● Task instructions:
Retype only the lines at the head of the records, first through the one with "S -6.094 16.349 9.12", exactly as written.

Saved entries
_ _ _ _ _ _ _
Mg -10.256 14.142 1.109
S -12.098 12.948 2.431
S -8.3 13.028 2.358
S -10.118 16.388 2.355
S -3.969 5.951 2.458
S -10.105 9.427 2.485
S -2.146 9.482 2.469
S -4.013 13.005 2.459
S -2.063 16.511 2.461
S -8.201 19.992 2.481
S -6.142 9.339 2.554
S -0.002 12.842 2.59
S -6.077 16.41 2.58
Mg -2.017 4.727 3.261
Mg -8.168 8.202 3.337
Mg -4.088 8.246 3.312
Cd -6.065 11.763 3.287
Mg -2.075 11.779 3.327
Mg -4.021 15.308 3.309
Mg -10.15 18.787 3.308
Cd -6.068 18.858 3.324
Cd -12.199 22.328 3.348
Cd -0.124 8.342 3.409
Mg -10.151 11.675 3.362
Mg -8.082 15.316 3.351
S -2.076 4.677 5.698
S -4.02 8.204 5.747
S -3.976 15.248 5.745
S -8.213 8.186 5.781
S -10.102 11.706 5.776
S -2.107 11.721 5.768
S -6.131 11.827 5.821
S -8.211 15.253 5.757
S -10.098 18.741 5.75
S 0.001 8.313 5.899
S -6.097 18.878 5.874
S -12.19 22.381 5.901
Mg -4.027 5.896 6.557
Cd -0.01 5.852 6.594
Cd -6.119 9.38 6.608
Mg -2.08 9.417 6.588
Mg -4.074 12.947 6.556
Mg -8.156 12.952 6.586
Cd -6.079 16.424 6.566
Mg -10.143 16.469 6.636
Mg -2.038 16.471 6.593
Cd -12.198 19.931 6.607
Mg -8.154 19.975 6.606
Mg -10.145 23.493 6.636
S -2.128 9.408 9.024
S -8.192 12.986 9.021
S -4.041 12.965 8.999
S -3.964 20.003 9.004
S -0.019 5.83 9.134
S -6.094 16.349 9.12
S -10.101 16.511 9.082
S -2.079 16.478 9.057
S -8.201 19.995 9.076
S -10.099 23.548 9.105
S -6.139 9.317 9.176
S -0.018 12.834 9.198
Mg -2.117 11.712 9.771
Mg -10.153 11.805 9.817
Mg -4.042 15.253 9.849
Cd -6.055 18.793 9.761
Mg -4.076 8.2 9.859
Cd -0.014 8.267 9.867
Cd -6.115 11.771 9.864
Mg -8.147 15.274 9.875
Mg -10.149 18.799 9.908
Mg -2.043 18.781 9.878
Cd -12.193 22.329 9.861
Mg -8.175 22.287 9.905
S -2.312 11.606 12.231
S -3.925 15.204 12.306
S -8.19 15.314 12.329
S -2.037 18.733 12.332
S -5.948 18.779 12.339
S -4.056 22.238 12.318
S -10.113 26.025 12.264
S -0.007 8.387 12.429
S -6.17 11.809 12.429
S -10.103 18.881 12.425
S -8.319 22.226 12.432
S -12.076 22.316 12.533
Cd -0.277 12.721 12.912
Mg -7.911 19.857 13.026
Mg -10.138 23.802 12.992

One Mg vacancy (Cd16Mg31S48, charge -2), relaxed in r2SCAN:
95
Lattice="0 14.0881 0 -12.2007 7.0441 0 0 7.0441 13.1415" pbc="T T T"
S -2.099 9.438 2.448
S -8.206 12.968 2.441
S -3.999 12.954 2.449
S -10.092 16.483 2.437
S -2.101 16.471 2.449
S -8.194 20.001 2.442
S -3.987 5.911 2.45
S -6.089 9.312 2.549
S -10.08 9.442 2.461
S -12.196 12.846 2.539
S -0.003 12.847 2.546
S -6.092 16.365 2.558
Mg -8.195 8.245 3.25
Mg -10.149 11.676 3.248
Cd -6.12 11.754 3.247
Cd -12.114 22.377 3.214
Mg -2.03 4.679 3.263
Mg -4.049 8.215 3.273
Mg -2.039 11.743 3.27
Cd -12.193 15.277 3.252
Mg -8.149 15.253 3.266
Mg -4.034 15.256 3.274
Mg -10.151 18.795 3.254
Cd -6.104 18.821 3.258
S -2.098 4.66 5.729
S -8.182 8.172 5.736
S -3.987 8.18 5.732
S -10.096 11.724 5.732
S -2.105 11.702 5.727
S -8.198 15.23 5.719
S -3.994 15.223 5.733
S -10.092 18.748 5.712
S -6.095 11.816 5.828
S -12.199 15.344 5.817
S -0.009 15.333 5.829
S -6.088 18.858 5.829
Mg -10.148 9.405 6.517
Mg -4.041 5.88 6.572
Cd -6.098 9.368 6.568
Mg -2.04 9.405 6.574
Cd -12.191 12.9 6.574
Mg -8.149 12.929 6.562
Mg -4.048 12.924 6.573
Cd -6.101 16.413 6.569
Mg -2.041 16.446 6.569
Mg -10.149 16.451 6.566
Cd -12.193 19.94 6.556
Mg -8.145 19.965 6.561
S -2.086 9.432 9.012
S -8.202 12.962 9.003
S -3.993 12.958 9.024
S -10.094 16.478 8.987
S -2.1 16.481 9.021
S -8.199 19.994 9.002
S -3.994 20.001 9.022
S -10.091 23.524 8.992
S -6.094 9.325 9.133
S -12.196 12.861 9.126
S -6.1 16.366 9.119
S -12.195 19.88 9.112
Mg -4.029 8.219 9.861
Mg -10.148 11.738 9.858
Mg -2.039 11.725 9.87
Cd -6.112 11.784 9.873
Mg -8.166 15.265 9.93
Mg -4.051 15.262 9.872
Mg -10.141 18.758 9.925
Cd -6.109 18.809 9.88
Mg -2.035 18.786 9.866
Cd -12.185 22.325 9.857
Mg -8.155 22.289 9.852
Cd -12.165 15.315 9.981
S -2.1 11.705 12.313
S -8.223 15.228 12.303
S -3.992 15.236 12.314
S -10.079 18.723 12.299
S -2.089 18.747 12.309
S -8.192 22.273 12.303
S -3.993 22.272 12.308
S -10.1 25.791 12.304
S -6.095 11.811 12.429
S -0.002 15.333 12.416
S -6.088 18.859 12.43
S -12.148 15.38 12.455
Mg -1.984 9.375 13.119
Mg -4.038 12.933 13.13
Mg -8.159 12.997 13.107
Cd -6.198 16.367 13.098
Mg -2.044 16.451 13.131
Cd -12.105 19.866 13.088
Mg -8.204 19.929 13.108
Mg -4.037 19.968 13.13
Mg -10.149 23.495 13.119
Cd -6.094 23.452 13.128
Cd -12.187 27.089 13.1

One Cd vacancy (Cd15Mg32S48, charge -2), relaxed in r2SCAN:
95
Lattice="0 14.0881 0 -12.2007 7.0441 0 0 7.0441 13.1415" pbc="T T T"
Mg -8.164 5.886 0.011
Mg -4.034 5.876 0.012
Cd -6.118 9.36 0.019
Mg -8.166 12.92 0.012
Mg -4.036 12.929 0.011
Cd -6.082 16.404 0.019
Mg -2.033 2.357 0.084
Mg -10.167 9.401 0.084
Cd 0 12.928 0.141
S -2.114 9.441 2.44
S -10.086 16.486 2.44
S -3.987 5.926 2.457
S -10.101 9.432 2.451
S -8.213 12.97 2.457
S -4.005 12.951 2.454
S -2.098 16.475 2.451
S -8.195 19.995 2.454
S 0 5.816 2.555
S -6.096 9.312 2.574
S 0 12.892 2.605
S -6.104 16.356 2.574
Mg -2.04 4.612 3.252
Mg -8.225 8.244 3.258
Mg -4.042 8.216 3.285
Cd 0 8.264 3.252
Mg -10.16 11.657 3.253
Cd -6.109 11.769 3.262
Mg -1.987 11.775 3.258
Mg -8.158 15.26 3.285
Mg -3.975 15.288 3.257
Mg -10.213 18.82 3.258
Cd -6.09 18.813 3.262
S -2.118 4.667 5.728
S -8.198 8.186 5.736
S -3.993 8.188 5.742
S -10.081 11.71 5.728
S -2.102 11.702 5.729
S -8.206 15.232 5.743
S -4.001 15.23 5.736
S -10.098 18.746 5.729
S 0 8.292 5.826
S -6.098 11.819 5.84
S 0.001 15.36 5.811
S -6.102 18.863 5.84
Cd 0.001 5.826 6.527
Mg -4.036 12.932 6.549
Cd 0 12.997 6.472
Mg -1.992 16.422 6.526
_ _ _ _ _ _ _
● Answer space:
Mg -10.256 14.142 1.109
S -12.098 12.948 2.431
S -8.3 13.028 2.358
S -10.118 16.388 2.355
S -3.969 5.951 2.458
S -10.105 9.427 2.485
S -2.146 9.482 2.469
S -4.013 13.005 2.459
S -2.063 16.511 2.461
S -8.201 19.992 2.481
S -6.142 9.339 2.554
S -0.002 12.842 2.59
S -6.077 16.41 2.58
Mg -2.017 4.727 3.261
Mg -8.168 8.202 3.337
Mg -4.088 8.246 3.312
Cd -6.065 11.763 3.287
Mg -2.075 11.779 3.327
Mg -4.021 15.308 3.309
Mg -10.15 18.787 3.308
Cd -6.068 18.858 3.324
Cd -12.199 22.328 3.348
Cd -0.124 8.342 3.409
Mg -10.151 11.675 3.362
Mg -8.082 15.316 3.351
S -2.076 4.677 5.698
S -4.02 8.204 5.747
S -3.976 15.248 5.745
S -8.213 8.186 5.781
S -10.102 11.706 5.776
S -2.107 11.721 5.768
S -6.131 11.827 5.821
S -8.211 15.253 5.757
S -10.098 18.741 5.75
S 0.001 8.313 5.899
S -6.097 18.878 5.874
S -12.19 22.381 5.901
Mg -4.027 5.896 6.557
Cd -0.01 5.852 6.594
Cd -6.119 9.38 6.608
Mg -2.08 9.417 6.588
Mg -4.074 12.947 6.556
Mg -8.156 12.952 6.586
Cd -6.079 16.424 6.566
Mg -10.143 16.469 6.636
Mg -2.038 16.471 6.593
Cd -12.198 19.931 6.607
Mg -8.154 19.975 6.606
Mg -10.145 23.493 6.636
S -2.128 9.408 9.024
S -8.192 12.986 9.021
S -4.041 12.965 8.999
S -3.964 20.003 9.004
S -0.019 5.83 9.134
S -6.094 16.349 9.12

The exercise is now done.